* _Assignment_:
Give the number of lines below that hold the string "made", and nothing more.

* _Source records_:
-- -- --

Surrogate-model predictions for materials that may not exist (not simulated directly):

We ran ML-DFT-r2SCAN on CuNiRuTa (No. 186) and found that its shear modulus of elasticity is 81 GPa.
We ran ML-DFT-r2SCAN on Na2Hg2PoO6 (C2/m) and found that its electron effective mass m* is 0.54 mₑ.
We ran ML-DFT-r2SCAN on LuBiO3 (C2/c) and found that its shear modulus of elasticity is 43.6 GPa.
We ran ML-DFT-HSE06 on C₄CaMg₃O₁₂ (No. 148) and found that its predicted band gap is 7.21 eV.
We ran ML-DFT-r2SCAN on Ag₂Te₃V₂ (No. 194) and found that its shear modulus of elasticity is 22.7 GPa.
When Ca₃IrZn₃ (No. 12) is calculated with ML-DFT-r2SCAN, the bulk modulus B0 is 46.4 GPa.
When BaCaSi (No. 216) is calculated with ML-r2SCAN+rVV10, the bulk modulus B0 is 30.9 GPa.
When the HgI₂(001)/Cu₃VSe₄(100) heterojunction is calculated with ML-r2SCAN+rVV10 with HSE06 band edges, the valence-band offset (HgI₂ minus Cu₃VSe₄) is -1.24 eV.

-- -- --

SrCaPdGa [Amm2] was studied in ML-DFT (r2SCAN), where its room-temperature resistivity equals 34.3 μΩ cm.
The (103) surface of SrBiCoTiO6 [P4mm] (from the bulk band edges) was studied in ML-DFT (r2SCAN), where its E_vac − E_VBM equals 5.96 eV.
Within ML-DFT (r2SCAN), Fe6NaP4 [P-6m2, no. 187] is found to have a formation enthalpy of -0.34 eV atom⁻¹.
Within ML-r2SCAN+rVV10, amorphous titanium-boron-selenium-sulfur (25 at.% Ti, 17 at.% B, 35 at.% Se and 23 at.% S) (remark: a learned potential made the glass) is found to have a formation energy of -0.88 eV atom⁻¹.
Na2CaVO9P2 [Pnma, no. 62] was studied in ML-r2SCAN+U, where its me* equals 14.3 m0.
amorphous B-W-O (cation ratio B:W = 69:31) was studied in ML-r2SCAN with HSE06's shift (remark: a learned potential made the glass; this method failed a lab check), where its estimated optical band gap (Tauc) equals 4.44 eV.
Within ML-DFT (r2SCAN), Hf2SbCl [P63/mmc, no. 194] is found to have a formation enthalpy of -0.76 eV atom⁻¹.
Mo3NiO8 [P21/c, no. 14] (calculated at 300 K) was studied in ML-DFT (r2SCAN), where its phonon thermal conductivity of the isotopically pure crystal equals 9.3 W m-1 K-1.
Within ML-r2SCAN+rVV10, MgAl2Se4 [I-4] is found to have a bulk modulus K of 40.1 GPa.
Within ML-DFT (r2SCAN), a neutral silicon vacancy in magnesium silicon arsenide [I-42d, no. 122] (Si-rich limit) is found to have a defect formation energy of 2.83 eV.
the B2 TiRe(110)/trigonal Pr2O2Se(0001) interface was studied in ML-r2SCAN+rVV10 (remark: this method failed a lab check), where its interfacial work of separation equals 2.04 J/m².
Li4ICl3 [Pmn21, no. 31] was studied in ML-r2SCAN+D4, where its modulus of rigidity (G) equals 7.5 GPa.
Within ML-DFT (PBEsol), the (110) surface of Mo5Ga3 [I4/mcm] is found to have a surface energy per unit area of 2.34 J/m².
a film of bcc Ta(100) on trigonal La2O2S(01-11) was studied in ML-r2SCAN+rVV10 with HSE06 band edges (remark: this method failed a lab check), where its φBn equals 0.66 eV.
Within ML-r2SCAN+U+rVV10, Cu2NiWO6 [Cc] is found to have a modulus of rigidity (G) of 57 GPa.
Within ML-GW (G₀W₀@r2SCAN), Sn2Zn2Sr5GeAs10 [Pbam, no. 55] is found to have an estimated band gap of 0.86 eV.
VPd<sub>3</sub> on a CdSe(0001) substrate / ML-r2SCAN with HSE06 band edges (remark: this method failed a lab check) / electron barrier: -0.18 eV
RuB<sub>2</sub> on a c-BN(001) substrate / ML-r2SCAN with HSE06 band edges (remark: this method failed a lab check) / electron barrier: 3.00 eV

-- -- --

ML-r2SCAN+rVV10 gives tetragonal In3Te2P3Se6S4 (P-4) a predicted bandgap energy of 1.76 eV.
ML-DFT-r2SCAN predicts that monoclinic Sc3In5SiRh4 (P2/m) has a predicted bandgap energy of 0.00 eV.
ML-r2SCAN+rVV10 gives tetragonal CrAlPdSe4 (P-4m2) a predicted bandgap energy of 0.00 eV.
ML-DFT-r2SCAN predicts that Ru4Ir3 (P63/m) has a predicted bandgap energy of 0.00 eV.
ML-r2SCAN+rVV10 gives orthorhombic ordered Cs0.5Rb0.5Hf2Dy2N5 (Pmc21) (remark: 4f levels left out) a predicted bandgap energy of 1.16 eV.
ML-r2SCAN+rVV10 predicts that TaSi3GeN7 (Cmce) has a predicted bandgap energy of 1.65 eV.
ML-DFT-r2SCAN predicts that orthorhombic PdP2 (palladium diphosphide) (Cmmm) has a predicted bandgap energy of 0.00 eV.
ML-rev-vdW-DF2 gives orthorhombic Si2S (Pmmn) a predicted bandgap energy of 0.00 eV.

-- -- --

* _Result_:
2